§ Work item: Transcribe exactly each line of the entries, from the opening line to the line with "glassy N₅₄P₂₅H₂₁ (density", with both of those lines included.

§ Material for this task:
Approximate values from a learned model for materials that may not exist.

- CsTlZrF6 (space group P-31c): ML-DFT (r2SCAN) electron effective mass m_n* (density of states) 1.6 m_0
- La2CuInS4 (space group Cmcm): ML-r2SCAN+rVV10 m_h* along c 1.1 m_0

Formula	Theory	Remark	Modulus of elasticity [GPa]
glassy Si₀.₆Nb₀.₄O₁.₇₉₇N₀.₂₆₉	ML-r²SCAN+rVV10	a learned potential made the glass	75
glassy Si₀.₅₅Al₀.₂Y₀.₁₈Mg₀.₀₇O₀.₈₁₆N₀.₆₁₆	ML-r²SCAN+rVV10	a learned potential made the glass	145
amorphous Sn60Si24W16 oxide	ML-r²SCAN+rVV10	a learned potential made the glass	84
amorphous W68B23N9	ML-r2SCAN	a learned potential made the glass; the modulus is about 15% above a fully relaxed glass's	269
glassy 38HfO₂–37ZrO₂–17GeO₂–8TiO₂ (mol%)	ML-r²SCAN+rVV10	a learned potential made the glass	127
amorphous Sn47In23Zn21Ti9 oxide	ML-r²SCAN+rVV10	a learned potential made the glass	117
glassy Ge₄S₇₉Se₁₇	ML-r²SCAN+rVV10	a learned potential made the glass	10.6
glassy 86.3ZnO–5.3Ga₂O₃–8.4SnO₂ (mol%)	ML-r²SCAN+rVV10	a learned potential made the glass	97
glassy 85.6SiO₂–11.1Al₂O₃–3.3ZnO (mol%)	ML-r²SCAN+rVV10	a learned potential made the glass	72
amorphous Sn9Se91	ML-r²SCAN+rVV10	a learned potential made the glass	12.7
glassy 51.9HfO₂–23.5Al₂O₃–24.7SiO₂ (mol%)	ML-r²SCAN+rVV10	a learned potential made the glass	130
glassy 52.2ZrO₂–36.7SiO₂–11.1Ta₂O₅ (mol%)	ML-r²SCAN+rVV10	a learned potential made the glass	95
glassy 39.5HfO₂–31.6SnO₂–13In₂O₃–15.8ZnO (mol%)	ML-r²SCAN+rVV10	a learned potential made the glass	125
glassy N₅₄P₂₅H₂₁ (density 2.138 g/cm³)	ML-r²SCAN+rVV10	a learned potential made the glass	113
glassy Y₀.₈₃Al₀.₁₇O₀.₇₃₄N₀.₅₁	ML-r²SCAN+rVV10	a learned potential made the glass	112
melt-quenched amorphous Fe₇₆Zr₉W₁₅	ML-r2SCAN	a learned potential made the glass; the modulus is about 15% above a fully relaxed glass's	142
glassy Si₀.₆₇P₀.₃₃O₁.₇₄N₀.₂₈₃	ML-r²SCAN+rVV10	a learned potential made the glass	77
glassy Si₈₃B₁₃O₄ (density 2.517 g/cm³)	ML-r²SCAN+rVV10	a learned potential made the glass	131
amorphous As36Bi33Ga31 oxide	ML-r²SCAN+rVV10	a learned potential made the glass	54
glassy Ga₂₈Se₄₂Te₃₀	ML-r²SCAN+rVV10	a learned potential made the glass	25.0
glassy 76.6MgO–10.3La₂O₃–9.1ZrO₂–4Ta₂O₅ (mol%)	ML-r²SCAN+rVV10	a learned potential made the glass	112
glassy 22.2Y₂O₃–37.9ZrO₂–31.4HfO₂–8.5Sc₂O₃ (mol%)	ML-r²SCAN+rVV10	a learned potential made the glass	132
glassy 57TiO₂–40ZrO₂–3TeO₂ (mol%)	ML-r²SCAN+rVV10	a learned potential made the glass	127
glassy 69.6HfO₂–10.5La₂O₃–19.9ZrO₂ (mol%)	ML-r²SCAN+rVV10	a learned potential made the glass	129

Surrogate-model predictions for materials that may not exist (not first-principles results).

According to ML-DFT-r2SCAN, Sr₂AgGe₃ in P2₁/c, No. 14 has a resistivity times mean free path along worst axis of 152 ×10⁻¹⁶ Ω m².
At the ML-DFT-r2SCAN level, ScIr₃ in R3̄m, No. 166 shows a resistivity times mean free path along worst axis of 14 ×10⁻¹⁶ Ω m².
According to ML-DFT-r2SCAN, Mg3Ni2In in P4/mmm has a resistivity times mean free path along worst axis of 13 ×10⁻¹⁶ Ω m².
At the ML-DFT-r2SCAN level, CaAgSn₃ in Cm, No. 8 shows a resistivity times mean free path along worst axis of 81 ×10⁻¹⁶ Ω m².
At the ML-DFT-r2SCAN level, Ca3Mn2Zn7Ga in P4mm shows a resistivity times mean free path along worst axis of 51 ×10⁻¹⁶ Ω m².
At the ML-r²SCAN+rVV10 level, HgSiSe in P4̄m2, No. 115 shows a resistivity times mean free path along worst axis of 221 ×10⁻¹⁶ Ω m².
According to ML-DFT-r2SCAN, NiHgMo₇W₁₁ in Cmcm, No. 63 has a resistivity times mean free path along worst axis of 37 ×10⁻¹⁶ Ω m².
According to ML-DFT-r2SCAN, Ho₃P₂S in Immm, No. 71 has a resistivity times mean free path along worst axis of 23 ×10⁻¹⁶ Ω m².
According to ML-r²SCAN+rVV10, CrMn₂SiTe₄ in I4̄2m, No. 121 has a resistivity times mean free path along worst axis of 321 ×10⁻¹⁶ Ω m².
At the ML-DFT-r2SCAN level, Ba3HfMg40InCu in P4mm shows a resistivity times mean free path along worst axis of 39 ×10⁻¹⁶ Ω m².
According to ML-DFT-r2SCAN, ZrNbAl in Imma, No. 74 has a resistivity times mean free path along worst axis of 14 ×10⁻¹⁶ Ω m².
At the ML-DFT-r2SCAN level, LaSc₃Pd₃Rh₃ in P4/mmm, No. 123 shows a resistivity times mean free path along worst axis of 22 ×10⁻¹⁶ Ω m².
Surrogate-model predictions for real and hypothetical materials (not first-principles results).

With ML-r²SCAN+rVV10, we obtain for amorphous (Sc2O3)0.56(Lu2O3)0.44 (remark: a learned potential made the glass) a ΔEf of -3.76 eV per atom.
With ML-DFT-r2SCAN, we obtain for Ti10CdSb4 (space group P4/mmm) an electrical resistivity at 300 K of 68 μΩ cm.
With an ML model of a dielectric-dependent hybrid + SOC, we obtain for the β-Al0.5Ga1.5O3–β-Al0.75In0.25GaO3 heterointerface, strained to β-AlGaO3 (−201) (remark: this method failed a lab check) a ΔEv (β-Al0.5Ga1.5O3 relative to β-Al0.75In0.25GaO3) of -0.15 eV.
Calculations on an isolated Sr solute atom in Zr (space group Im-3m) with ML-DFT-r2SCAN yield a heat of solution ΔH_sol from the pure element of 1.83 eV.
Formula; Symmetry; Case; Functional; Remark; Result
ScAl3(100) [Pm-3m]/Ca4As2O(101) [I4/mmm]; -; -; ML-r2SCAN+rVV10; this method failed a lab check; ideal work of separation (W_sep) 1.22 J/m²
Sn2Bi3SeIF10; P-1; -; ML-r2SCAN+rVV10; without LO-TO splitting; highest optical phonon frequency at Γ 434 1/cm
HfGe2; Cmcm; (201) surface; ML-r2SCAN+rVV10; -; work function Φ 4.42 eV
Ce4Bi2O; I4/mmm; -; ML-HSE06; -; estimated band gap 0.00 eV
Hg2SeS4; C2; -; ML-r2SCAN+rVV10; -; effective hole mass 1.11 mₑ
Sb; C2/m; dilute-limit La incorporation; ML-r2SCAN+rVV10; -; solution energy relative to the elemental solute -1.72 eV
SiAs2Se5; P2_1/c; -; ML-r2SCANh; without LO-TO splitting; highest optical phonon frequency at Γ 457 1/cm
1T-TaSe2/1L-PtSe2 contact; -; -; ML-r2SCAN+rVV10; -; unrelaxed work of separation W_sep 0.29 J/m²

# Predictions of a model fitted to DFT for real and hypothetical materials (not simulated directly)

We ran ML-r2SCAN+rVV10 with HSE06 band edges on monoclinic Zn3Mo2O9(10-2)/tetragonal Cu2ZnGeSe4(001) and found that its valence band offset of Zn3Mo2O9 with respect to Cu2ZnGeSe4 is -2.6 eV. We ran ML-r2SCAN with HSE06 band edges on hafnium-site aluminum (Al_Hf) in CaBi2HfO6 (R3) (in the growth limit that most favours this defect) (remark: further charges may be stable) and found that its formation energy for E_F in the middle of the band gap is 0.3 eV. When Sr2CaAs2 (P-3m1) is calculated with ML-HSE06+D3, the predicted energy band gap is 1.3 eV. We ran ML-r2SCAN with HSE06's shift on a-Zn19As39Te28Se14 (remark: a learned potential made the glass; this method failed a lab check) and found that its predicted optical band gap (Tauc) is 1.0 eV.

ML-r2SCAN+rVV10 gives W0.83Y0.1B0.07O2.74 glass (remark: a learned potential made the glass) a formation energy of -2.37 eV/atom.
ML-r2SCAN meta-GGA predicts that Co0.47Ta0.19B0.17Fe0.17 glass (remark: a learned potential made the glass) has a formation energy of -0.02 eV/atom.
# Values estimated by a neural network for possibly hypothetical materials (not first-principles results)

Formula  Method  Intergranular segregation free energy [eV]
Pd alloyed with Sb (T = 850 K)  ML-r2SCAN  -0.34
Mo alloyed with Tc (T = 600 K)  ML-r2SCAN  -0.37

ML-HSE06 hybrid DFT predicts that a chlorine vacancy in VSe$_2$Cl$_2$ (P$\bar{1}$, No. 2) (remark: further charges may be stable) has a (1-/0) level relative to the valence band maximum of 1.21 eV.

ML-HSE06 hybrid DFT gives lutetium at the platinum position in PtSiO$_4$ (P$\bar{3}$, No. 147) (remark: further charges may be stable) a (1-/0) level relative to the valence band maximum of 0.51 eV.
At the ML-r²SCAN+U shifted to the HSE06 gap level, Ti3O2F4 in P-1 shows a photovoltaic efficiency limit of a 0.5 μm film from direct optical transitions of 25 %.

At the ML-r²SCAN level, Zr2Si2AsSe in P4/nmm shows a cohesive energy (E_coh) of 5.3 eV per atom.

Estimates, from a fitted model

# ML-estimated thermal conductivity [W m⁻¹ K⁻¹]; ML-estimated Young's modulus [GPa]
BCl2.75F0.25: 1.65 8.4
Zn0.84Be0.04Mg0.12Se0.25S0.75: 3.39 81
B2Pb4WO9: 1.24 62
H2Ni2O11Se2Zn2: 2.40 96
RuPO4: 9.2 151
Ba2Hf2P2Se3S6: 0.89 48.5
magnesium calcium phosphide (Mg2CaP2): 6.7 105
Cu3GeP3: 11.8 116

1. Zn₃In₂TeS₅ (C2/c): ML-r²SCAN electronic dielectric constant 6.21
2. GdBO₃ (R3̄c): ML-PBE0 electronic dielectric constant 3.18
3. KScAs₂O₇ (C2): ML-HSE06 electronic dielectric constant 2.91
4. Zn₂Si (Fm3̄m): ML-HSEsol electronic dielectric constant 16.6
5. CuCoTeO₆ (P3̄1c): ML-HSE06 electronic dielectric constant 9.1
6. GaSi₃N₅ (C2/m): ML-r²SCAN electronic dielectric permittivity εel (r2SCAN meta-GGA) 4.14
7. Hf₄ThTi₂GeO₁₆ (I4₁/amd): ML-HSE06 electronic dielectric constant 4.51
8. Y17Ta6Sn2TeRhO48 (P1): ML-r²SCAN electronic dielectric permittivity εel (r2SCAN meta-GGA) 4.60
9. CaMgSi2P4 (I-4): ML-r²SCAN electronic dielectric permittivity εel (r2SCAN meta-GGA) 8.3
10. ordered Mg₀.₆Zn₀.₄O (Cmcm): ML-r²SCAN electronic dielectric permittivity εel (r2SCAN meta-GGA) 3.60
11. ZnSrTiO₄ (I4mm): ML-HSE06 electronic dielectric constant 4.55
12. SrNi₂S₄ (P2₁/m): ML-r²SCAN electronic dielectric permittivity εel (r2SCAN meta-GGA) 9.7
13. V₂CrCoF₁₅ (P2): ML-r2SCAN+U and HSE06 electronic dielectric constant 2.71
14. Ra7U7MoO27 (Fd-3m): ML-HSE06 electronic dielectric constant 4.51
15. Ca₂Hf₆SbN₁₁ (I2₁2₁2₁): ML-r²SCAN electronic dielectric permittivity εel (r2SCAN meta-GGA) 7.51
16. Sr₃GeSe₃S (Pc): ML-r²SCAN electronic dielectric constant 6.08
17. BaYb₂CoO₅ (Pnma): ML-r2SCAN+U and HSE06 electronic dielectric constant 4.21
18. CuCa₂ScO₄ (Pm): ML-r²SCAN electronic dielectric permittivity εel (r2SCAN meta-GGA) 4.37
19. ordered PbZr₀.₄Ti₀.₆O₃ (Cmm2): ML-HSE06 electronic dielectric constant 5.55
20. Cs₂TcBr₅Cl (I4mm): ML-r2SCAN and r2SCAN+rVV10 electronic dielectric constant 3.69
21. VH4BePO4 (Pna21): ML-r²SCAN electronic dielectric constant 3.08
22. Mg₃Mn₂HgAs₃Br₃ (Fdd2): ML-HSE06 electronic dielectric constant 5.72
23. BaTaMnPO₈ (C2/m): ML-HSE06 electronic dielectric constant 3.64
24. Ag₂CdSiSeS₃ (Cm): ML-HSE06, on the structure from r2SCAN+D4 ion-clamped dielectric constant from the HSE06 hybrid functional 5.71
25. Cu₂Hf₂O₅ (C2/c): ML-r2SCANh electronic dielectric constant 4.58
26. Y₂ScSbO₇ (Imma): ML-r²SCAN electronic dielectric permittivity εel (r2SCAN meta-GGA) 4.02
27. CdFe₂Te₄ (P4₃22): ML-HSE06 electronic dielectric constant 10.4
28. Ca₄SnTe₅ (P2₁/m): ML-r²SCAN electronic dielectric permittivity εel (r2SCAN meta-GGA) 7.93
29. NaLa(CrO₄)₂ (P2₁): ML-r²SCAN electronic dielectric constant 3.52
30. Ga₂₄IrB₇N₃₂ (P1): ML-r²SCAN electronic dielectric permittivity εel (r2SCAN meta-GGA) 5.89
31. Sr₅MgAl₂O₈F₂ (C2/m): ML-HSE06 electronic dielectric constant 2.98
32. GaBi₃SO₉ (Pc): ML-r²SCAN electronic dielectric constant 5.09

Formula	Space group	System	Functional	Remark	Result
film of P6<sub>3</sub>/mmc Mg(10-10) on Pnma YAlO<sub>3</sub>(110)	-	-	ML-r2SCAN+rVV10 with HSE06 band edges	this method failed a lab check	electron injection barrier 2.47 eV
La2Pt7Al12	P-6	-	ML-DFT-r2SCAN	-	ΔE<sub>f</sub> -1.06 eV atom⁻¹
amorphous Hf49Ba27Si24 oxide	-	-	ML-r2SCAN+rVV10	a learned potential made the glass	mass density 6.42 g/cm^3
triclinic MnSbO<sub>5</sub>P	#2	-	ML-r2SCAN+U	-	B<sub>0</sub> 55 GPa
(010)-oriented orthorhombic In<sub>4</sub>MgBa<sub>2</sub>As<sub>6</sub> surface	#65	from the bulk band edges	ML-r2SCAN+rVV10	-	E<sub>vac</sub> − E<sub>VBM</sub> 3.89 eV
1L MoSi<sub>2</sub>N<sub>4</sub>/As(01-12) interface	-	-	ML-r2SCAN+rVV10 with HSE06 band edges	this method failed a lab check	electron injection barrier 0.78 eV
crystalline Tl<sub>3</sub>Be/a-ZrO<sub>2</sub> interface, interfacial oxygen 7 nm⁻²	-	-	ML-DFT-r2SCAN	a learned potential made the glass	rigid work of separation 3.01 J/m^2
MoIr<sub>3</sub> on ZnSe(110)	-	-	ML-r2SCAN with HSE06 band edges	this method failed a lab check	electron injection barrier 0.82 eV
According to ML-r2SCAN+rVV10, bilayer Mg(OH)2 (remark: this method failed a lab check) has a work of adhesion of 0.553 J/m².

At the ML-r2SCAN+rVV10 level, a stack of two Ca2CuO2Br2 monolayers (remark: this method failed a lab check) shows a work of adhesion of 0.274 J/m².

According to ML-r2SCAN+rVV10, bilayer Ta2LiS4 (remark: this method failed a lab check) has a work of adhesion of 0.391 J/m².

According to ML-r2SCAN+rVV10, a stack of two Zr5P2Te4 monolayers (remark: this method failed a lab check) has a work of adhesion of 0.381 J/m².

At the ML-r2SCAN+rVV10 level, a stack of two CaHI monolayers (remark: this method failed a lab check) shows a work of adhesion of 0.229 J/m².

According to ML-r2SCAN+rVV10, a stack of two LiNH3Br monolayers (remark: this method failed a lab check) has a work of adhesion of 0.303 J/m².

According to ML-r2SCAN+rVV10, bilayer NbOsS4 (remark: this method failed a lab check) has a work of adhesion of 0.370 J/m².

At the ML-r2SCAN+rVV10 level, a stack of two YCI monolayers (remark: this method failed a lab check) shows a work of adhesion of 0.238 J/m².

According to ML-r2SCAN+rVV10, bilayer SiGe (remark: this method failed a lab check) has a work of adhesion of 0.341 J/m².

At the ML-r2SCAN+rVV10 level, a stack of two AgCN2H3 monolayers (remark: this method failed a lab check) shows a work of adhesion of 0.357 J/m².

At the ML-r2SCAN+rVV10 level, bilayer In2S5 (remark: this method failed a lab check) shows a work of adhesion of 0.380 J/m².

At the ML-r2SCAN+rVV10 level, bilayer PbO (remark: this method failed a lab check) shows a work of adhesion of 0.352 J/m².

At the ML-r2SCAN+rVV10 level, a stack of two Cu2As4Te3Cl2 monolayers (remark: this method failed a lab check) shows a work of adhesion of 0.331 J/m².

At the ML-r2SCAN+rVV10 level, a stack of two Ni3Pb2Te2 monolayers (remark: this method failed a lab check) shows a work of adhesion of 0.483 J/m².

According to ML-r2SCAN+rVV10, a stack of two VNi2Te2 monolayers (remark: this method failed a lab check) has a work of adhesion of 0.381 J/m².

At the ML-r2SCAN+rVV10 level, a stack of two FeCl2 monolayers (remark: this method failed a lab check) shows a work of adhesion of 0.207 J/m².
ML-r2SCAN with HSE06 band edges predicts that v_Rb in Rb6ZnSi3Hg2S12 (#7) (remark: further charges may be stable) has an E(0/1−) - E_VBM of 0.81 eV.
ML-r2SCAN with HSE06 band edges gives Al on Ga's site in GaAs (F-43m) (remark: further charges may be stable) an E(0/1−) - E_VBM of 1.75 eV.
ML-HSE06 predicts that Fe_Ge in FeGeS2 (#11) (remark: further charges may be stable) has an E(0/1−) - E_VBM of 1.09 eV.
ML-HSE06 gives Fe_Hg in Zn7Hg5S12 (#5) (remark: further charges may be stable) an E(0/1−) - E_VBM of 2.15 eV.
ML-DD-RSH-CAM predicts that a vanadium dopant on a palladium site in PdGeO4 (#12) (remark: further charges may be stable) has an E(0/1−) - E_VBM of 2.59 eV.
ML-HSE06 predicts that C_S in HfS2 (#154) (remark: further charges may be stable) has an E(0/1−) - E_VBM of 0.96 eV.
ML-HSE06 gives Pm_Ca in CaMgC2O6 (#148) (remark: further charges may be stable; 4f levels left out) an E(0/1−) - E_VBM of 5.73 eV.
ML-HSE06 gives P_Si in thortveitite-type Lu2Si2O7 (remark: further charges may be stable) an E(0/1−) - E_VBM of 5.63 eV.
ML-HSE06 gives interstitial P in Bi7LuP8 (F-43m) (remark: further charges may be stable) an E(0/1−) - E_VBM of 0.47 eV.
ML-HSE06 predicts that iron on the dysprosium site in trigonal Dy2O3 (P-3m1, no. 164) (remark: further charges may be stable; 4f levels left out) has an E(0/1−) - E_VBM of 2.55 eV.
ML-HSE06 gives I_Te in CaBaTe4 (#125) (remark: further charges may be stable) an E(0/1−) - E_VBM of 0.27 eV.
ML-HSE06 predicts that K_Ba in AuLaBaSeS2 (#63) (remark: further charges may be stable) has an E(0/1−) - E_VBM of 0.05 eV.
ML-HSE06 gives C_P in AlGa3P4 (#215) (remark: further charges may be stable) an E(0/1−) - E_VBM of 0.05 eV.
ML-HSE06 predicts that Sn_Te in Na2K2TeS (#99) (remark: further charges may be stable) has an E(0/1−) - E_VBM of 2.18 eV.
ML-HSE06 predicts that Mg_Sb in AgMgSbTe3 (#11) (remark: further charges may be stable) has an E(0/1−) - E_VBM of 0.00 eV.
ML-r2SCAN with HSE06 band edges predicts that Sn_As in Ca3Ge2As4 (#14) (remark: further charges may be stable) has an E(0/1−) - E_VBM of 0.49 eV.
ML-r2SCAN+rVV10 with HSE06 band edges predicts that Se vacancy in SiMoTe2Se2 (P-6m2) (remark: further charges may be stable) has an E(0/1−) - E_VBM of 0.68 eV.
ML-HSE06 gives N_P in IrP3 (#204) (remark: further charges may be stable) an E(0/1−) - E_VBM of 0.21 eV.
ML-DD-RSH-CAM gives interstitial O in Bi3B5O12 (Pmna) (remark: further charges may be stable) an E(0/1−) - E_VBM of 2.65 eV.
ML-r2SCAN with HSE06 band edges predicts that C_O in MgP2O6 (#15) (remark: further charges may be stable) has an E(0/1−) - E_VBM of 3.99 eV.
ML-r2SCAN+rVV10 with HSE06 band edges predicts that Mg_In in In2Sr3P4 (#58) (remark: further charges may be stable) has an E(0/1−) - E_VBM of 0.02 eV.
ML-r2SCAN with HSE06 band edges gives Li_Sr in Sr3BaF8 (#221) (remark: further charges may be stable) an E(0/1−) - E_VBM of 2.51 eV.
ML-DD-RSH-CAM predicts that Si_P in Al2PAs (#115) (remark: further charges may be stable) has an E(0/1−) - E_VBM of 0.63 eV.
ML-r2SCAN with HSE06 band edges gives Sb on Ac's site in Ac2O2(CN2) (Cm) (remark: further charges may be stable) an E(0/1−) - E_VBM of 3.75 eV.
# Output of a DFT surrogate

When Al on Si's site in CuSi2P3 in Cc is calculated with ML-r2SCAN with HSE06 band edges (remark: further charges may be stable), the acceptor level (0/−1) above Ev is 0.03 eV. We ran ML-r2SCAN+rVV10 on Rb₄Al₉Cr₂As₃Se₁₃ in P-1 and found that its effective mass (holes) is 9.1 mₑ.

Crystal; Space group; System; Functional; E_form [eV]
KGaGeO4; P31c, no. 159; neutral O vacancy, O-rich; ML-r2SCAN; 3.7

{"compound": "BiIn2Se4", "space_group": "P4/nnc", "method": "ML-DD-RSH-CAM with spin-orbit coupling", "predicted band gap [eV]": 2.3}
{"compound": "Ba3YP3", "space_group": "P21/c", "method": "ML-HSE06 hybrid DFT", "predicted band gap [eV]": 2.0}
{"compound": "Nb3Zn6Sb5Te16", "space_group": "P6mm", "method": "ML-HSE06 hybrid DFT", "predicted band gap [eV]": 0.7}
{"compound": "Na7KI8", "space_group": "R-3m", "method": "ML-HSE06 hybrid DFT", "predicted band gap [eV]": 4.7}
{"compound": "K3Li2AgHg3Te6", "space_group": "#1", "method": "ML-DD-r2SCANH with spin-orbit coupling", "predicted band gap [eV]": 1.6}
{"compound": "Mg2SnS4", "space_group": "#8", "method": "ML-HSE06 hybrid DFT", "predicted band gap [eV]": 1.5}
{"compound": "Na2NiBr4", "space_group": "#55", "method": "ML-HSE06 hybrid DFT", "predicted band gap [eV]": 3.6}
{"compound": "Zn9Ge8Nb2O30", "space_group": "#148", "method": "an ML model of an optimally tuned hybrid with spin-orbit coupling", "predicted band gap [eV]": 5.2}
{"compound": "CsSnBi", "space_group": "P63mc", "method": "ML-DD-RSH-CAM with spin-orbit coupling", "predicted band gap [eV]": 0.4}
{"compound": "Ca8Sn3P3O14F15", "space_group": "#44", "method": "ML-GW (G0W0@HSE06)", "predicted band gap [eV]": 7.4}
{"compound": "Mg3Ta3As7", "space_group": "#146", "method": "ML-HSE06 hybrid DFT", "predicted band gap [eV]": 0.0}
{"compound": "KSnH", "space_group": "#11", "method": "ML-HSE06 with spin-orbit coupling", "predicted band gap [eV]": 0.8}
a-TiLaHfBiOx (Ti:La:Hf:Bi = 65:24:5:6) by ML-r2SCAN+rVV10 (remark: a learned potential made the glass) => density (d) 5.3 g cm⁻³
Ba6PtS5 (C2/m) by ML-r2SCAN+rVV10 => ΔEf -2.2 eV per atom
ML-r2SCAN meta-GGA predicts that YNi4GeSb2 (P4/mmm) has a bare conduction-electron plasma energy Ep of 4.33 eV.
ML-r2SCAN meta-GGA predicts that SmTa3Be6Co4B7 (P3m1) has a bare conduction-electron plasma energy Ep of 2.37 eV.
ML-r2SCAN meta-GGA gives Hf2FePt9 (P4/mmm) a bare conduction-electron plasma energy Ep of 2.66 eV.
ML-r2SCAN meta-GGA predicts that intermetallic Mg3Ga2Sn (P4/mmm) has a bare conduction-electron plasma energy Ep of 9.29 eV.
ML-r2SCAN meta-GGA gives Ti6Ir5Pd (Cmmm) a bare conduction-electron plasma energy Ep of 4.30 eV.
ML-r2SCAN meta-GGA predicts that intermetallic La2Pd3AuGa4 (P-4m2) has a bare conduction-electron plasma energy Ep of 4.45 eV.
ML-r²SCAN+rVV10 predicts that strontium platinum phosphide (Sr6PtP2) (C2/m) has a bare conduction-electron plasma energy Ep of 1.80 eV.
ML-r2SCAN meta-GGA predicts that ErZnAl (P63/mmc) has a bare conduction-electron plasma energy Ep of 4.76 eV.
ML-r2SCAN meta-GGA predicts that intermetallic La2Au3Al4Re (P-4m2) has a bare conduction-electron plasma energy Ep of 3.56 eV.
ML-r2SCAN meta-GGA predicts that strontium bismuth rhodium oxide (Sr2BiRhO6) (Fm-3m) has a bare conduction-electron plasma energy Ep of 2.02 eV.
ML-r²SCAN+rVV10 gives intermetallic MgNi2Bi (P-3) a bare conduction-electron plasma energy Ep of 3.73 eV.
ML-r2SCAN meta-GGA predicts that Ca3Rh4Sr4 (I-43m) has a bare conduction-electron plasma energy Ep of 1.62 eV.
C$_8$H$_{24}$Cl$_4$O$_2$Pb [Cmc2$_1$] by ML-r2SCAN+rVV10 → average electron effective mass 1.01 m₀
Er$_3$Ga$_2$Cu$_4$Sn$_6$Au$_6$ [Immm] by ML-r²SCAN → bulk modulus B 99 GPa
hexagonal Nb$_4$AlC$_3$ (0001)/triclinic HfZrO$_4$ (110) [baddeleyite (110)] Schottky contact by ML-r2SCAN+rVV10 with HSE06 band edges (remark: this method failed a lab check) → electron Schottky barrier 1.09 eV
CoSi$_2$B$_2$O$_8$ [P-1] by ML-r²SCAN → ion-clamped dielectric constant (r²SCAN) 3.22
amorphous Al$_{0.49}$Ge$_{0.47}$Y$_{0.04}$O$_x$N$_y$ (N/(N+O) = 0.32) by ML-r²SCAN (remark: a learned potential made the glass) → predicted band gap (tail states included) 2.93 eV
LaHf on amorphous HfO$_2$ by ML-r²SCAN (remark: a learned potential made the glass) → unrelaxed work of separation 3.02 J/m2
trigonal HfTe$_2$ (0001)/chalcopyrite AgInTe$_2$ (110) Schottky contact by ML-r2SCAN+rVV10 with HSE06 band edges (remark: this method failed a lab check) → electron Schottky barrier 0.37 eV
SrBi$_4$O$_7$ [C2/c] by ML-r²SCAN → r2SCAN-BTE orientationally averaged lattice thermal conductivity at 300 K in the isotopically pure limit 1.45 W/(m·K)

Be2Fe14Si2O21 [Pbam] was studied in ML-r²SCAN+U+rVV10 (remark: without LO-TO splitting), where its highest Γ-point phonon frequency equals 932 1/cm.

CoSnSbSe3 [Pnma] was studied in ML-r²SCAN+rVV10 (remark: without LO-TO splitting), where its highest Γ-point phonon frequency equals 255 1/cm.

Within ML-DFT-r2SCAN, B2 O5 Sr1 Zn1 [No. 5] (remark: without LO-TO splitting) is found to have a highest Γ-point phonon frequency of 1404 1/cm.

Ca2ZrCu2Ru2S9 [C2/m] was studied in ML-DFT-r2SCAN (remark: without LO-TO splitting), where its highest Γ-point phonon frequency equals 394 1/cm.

§ Exercise answer:
Approximate values from a learned model for materials that may not exist.

- CsTlZrF6 (space group P-31c): ML-DFT (r2SCAN) electron effective mass m_n* (density of states) 1.6 m_0
- La2CuInS4 (space group Cmcm): ML-r2SCAN+rVV10 m_h* along c 1.1 m_0

Formula	Theory	Remark	Modulus of elasticity [GPa]
glassy Si₀.₆Nb₀.₄O₁.₇₉₇N₀.₂₆₉	ML-r²SCAN+rVV10	a learned potential made the glass	75
glassy Si₀.₅₅Al₀.₂Y₀.₁₈Mg₀.₀₇O₀.₈₁₆N₀.₆₁₆	ML-r²SCAN+rVV10	a learned potential made the glass	145
amorphous Sn60Si24W16 oxide	ML-r²SCAN+rVV10	a learned potential made the glass	84
amorphous W68B23N9	ML-r2SCAN	a learned potential made the glass; the modulus is about 15% above a fully relaxed glass's	269
glassy 38HfO₂–37ZrO₂–17GeO₂–8TiO₂ (mol%)	ML-r²SCAN+rVV10	a learned potential made the glass	127
amorphous Sn47In23Zn21Ti9 oxide	ML-r²SCAN+rVV10	a learned potential made the glass	117
glassy Ge₄S₇₉Se₁₇	ML-r²SCAN+rVV10	a learned potential made the glass	10.6
glassy 86.3ZnO–5.3Ga₂O₃–8.4SnO₂ (mol%)	ML-r²SCAN+rVV10	a learned potential made the glass	97
glassy 85.6SiO₂–11.1Al₂O₃–3.3ZnO (mol%)	ML-r²SCAN+rVV10	a learned potential made the glass	72
amorphous Sn9Se91	ML-r²SCAN+rVV10	a learned potential made the glass	12.7
glassy 51.9HfO₂–23.5Al₂O₃–24.7SiO₂ (mol%)	ML-r²SCAN+rVV10	a learned potential made the glass	130
glassy 52.2ZrO₂–36.7SiO₂–11.1Ta₂O₅ (mol%)	ML-r²SCAN+rVV10	a learned potential made the glass	95
glassy 39.5HfO₂–31.6SnO₂–13In₂O₃–15.8ZnO (mol%)	ML-r²SCAN+rVV10	a learned potential made the glass	125
glassy N₅₄P₂₅H₂₁ (density 2.138 g/cm³)	ML-r²SCAN+rVV10	a learned potential made the glass	113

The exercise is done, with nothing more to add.